* Work to be completed: Everything from the line containing "## Y7Ir5 in C2/m, (10-1) surface" to the end of the material, both ends included, should be repeated exactly; please give only those lines.

* Data section:
- - - - -

# ML estimates for known or invented materials (not simulated directly)

At the ML-DFT (r2SCAN) level, FeB4 on c-BN(110) shows an areal energy density of the interface of 4.17 J m-2.
At the ML-DFT (r2SCAN) level, Cu2Sb on InAlAs2(001) shows an areal energy density of the interface of 0.62 J m-2.
According to ML-DFT (r2SCAN), a TiPdGe/c-BN (110) stack has an areal energy density of the interface of 3.22 J m-2.
At the ML-DFT (r2SCAN) level, a Hf2Au/Si (001) stack shows an areal energy density of the interface of 0.41 J m-2.
At the ML-DFT (r2SCAN) level, a Ca/AlGaN2 (0001) stack shows an areal energy density of the interface of 0.04 J m-2.
According to ML-DFT (r2SCAN), CuTe on N-terminated diamond(001) has an areal energy density of the interface of 3.70 J m-2.
At the ML-DFT (r2SCAN) level, YGe on BP(110) shows an areal energy density of the interface of 0.63 J m-2.
At the ML-DFT (r2SCAN) level, a Mo2N/O-terminated diamond (110) stack shows an areal energy density of the interface of -1.09 J m-2.
According to ML-DFT (r2SCAN), NbMnGe on Cd2SeTe(001) has an areal energy density of the interface of 1.13 J m-2.
According to ML-DFT (r2SCAN), a VH2/AlSb (001) stack has an areal energy density of the interface of 1.06 J m-2.
At the ML-DFT (r2SCAN) level, a HfGa3/CdTe (110) stack shows an areal energy density of the interface of 0.96 J m-2.
At the ML-DFT (r2SCAN) level, a Ni3Sb/Cd2SeTe (110) stack shows an areal energy density of the interface of 0.73 J m-2.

Machine-learning estimates for materials that may not exist (not calculations)

Within ML-RPBE, the (1 0 0) CuSc$_2$Te$_4$ surface (No. 227) is found to have an energy of adsorption of CO (GGA-RPBE) of -0.49 eV.
Within ML-r²SCAN+rVV10, amorphous Co66Si21Zn13 oxide (remark: a learned potential made the glass) is found to have a density of 4.64 g/cm³.
Within ML-r²SCAN+rVV10 with HSE06 band edges, a film of orthorhombic potassium peroxide (010) on orthorhombic Ca$_3$SiO(001) is found to have a hole barrier from KO into Ca$_3$SiO of -3.35 eV.
Within ML-r2SCAN, Ba$_2$Ag$_2$TeSF$_2$ (No. 7) (remark: without LO-TO splitting) is found to have an ω$_{max}$(Γ) of 277 cm⁻¹.
Within ML-r2SCAN, the (2 1 3) Rh$_2$LaGe surface (No. 139) is found to have a work function φ of 2.96 eV.
Within ML-r2SCAN, amorphous 75CaO·25TiO$_2$ (remark: a learned potential made the glass) is found to have a DC dielectric constant of 15.2.
YBiO$_3$ (No. 161) was studied in ML-r2SCAN, where its α$_V$/3 at room temperature equals 6.0 10⁻⁶/K.
Within ML-HSE06 + SOC, In$_{0.3125}$Al$_{0.3125}$Ga$_{0.375}$As/In$_x$Al$_{1-x}$P (x = 0.25) on a (001) Zn$_{0.5}$Cd$_{0.5}$Se substrate (remark: this method failed a lab check) is found to have a hole barrier from In$_{0.3125}$Al$_{0.3125}$Ga$_{0.375}$As into In$_{0.25}$Al$_{0.75}$P of 0.49 eV.
BeP2 (C2/c) was studied in ML-r2SCAN, where its κ$_L$ (avg., isotopically pure, 300 K, r2SCAN-BTE) equals 91 W m-1 K-1.
Within ML-r2SCAN, Sc3Ti3Mn7C7 (Pmmn) is found to have a modulus of elasticity in shear of 106 GPa.
Within ML-r²SCAN+rVV10, amorphous Se75Ti25 oxide (remark: a learned potential made the glass) is found to have an elastic modulus of 46.7 GPa.
Si$_{39}$C$_{41}$ (No. 81) was studied in ML-r2SCAN, where its electron band mass equals 0.38 mₑ.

ML-HSE06 with spin–orbit coupling gives Si0.78125Ge0.09375Sn0.125/Si on Si(001) a predicted energy gap of Si of 1.11 eV.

ML estimates for materials that may not exist (not calculations).

We ran ML-r2SCAN with HSE06 band edges on Ba on Zn's site in Ba4Pa2Zn8O17 (P21/c) (in the growth that favours it most) (remark: further charges may be stable) and found that its formation energy with Fermi level in mid gap is 2.11 eV. When CdZnTe₂(100) [P-4m2] [zincblende (110)] with an Y₅Si₃(0001) [P6₃/mcm] overlayer is calculated with ML-r2SCAN+rVV10 (remark: this method failed a lab check), the work of separation is 1.71 J/m².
## CaBa4P3 in No. 62, (1 0 0) slab
an ML model of the study of adsorption in HSE06+D4 (starting from r2SCAN's structures) results
adsorption energy of O by HSE06+D4: -2.18 eV

## Y4Rh2Ga in No. 166, (0001) slab
ML-RPBE results
adsorption energy of CO by RPBE: -1.51 eV

## Ti4Sn2N in I4/mmm, (103) surface
an ML model of the study of adsorption in HSE06 (starting from r2SCAN's structures) results
adsorption energy of H by HSE06: -0.98 eV

## Zr3Ti3N5O in No. 79, (1 3 0) slab
ML-RPBE results
adsorption energy of CO by RPBE: -0.89 eV

## TiPtOs in No. 63, (1 3 1) slab
ML-DFT (r2SCAN) results
adsorption energy of CO by r2SCAN: -2.34 eV

## Y3Ni3C in Fd-3m, (111) surface
ML-DFT (r2SCAN) results
adsorption energy of H by r2SCAN: -1.11 eV

## Sc3Si2 in P4/mbm, (201) surface
ML-RPBE results
adsorption energy of N by RPBE: -2.30 eV

## K4Au3Cu in P4/mmm, (112) surface
ML-RPBE results
adsorption energy of O by RPBE: 0.23 eV

## Mg2VO3 in No. 164, (01-13) slab
an ML model of the study of adsorption in HSE06+D4 (starting from r2SCAN's structures) results
adsorption energy of H by HSE06+D4: -0.35 eV

## V6MnRu in No. 38, (1 2 4) slab
an ML model of the study of adsorption in HSE06+D4 (starting from r2SCAN's structures) results
adsorption energy of CO by HSE06+D4: -3.01 eV

## Hf3NiSn3 in No. 12, (0 0 1) slab
ML-RPBE results
adsorption energy of N by RPBE: -1.51 eV

## Cr2TiN2 in C2/m, (130) surface
an ML model of the study of adsorption in HSE06 (starting from r2SCAN's structures) results
adsorption energy of H by HSE06: -0.55 eV

## Y7Ir5 in C2/m, (10-1) surface
ML-BEEF-vdW, on RPBE's structures results
adsorption energy of S by BEEF-vdW: -2.96 eV

## CaZr2C3 in Pnma, (010) surface
ML-DFT (r2SCAN) results
adsorption energy of CO by r2SCAN: -2.17 eV

## CuCo3Sn6S6 in No. 148, (11-20) slab
ML-BEEF-vdW, on RPBE's structures results
adsorption energy of O by BEEF-vdW: 0.52 eV

## Ta2CrB2 in No. 127, (2 1 1) slab
an ML model of the study of adsorption in HSE06 (starting from r2SCAN's structures) results
adsorption energy of O by HSE06: -2.45 eV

Estimates, from a fitted model

For each compound: ML-estimated enthalpy of formation ΔH_f [eV/atom]; ML-estimated average volume per atom [Å³ per atom]
Re₆Zn₃UO₂₇, -1.8 16.30
TiUO5, -3.2 14.18
Ni₃Np, -0.28 14.20
PuCaO₃, -3.5 14.34
Ni₅U, -0.25 13.20
PuSrO₃, -3.4 15.48
NpI₄, -1.1 39.9
PbULa₆O₁₃, -3.5 16.75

- - - - -

* Worked solution:
## Y7Ir5 in C2/m, (10-1) surface
ML-BEEF-vdW, on RPBE's structures results
adsorption energy of S by BEEF-vdW: -2.96 eV

## CaZr2C3 in Pnma, (010) surface
ML-DFT (r2SCAN) results
adsorption energy of CO by r2SCAN: -2.17 eV

## CuCo3Sn6S6 in No. 148, (11-20) slab
ML-BEEF-vdW, on RPBE's structures results
adsorption energy of O by BEEF-vdW: 0.52 eV

## Ta2CrB2 in No. 127, (2 1 1) slab
an ML model of the study of adsorption in HSE06 (starting from r2SCAN's structures) results
adsorption energy of O by HSE06: -2.45 eV

Estimates, from a fitted model

For each compound: ML-estimated enthalpy of formation ΔH_f [eV/atom]; ML-estimated average volume per atom [Å³ per atom]
Re₆Zn₃UO₂₇, -1.8 16.30
TiUO5, -3.2 14.18
Ni₃Np, -0.28 14.20
PuCaO₃, -3.5 14.34
Ni₅U, -0.25 13.20
PuSrO₃, -3.4 15.48
NpI₄, -1.1 39.9
PbULa₆O₁₃, -3.5 16.75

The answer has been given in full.